## DIRECTIONS
Using the records below, output the stretch that opens with the line containing "tension 2.619 N/m" and closes with the line containing "tension 3.237 GPa", exactly and including both lines, with nothing more.

SOURCE DATA section start

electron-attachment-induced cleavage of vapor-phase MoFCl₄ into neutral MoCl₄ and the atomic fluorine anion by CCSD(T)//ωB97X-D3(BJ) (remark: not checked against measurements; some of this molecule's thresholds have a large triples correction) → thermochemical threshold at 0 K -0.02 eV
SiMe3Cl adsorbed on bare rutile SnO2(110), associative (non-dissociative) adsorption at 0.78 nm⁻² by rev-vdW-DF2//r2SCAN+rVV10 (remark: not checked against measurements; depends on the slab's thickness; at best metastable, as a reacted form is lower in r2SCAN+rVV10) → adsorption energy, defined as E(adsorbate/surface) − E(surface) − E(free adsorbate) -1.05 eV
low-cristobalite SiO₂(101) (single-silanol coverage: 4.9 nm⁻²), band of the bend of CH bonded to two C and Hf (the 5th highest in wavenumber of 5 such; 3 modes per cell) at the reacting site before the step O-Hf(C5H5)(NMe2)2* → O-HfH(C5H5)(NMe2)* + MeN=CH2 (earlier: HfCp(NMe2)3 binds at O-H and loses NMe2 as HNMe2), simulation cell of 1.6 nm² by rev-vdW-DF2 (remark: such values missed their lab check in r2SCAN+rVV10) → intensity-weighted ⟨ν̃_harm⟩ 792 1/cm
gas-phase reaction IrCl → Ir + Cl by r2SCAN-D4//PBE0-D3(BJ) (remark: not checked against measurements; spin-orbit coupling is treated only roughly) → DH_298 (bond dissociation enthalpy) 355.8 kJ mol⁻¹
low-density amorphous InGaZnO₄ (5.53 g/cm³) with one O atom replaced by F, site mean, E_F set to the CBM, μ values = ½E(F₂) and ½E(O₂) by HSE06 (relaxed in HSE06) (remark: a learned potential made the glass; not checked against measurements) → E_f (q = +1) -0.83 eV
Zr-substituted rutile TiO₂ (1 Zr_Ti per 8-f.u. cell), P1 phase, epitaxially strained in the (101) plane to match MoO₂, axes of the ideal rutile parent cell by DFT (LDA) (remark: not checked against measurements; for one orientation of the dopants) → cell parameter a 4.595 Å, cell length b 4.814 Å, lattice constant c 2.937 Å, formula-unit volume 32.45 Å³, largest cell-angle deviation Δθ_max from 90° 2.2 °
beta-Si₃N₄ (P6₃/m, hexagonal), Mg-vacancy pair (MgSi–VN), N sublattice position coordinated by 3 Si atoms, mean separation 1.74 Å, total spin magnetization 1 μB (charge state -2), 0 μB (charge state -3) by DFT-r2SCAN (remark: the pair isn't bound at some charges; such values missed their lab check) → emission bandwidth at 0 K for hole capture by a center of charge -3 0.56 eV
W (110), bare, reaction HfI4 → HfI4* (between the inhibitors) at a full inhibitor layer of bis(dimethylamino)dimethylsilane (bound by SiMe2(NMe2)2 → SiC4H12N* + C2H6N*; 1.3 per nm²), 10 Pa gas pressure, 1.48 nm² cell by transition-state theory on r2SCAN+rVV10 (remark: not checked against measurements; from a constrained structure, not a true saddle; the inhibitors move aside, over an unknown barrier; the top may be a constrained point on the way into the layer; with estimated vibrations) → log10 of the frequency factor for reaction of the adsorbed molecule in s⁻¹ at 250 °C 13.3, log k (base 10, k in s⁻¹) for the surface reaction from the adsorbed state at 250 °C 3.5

SOURCE DATA section end
SOURCE DATA section start

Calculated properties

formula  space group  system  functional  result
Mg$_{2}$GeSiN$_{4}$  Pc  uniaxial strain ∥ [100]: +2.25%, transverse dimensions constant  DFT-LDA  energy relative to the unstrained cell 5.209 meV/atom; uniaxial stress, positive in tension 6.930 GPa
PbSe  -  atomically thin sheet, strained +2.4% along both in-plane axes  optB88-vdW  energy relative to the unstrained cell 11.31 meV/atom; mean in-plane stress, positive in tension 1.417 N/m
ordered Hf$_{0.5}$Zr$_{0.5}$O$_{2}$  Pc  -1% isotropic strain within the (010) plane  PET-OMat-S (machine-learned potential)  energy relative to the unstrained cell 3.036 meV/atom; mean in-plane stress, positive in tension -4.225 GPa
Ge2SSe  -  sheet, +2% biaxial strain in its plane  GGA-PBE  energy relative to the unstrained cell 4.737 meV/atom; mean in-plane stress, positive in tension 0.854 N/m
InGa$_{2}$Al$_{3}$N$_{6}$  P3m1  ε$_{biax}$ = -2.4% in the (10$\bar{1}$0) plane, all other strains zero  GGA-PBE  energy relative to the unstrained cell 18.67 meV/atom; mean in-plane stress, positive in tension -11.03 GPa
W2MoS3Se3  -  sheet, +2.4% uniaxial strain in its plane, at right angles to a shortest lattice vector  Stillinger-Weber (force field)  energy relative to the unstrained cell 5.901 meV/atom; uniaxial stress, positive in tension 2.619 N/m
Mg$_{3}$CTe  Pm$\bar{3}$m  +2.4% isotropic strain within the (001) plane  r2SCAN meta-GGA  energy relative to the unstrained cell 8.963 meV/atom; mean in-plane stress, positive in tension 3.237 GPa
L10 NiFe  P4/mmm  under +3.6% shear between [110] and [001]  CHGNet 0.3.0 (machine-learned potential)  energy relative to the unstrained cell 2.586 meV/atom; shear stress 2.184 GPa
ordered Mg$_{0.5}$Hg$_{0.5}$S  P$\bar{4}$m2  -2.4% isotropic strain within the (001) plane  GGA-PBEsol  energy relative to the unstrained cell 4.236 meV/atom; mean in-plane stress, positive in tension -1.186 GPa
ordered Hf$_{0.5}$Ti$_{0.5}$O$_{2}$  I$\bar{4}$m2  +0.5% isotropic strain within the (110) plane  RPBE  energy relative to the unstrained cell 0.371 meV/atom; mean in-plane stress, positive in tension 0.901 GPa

SOURCE DATA section end

## REPLY TO THE TASK
W2MoS3Se3  -  sheet, +2.4% uniaxial strain in its plane, at right angles to a shortest lattice vector  Stillinger-Weber (force field)  energy relative to the unstrained cell 5.901 meV/atom; uniaxial stress, positive in tension 2.619 N/m
Mg$_{3}$CTe  Pm$\bar{3}$m  +2.4% isotropic strain within the (001) plane  r2SCAN meta-GGA  energy relative to the unstrained cell 8.963 meV/atom; mean in-plane stress, positive in tension 3.237 GPa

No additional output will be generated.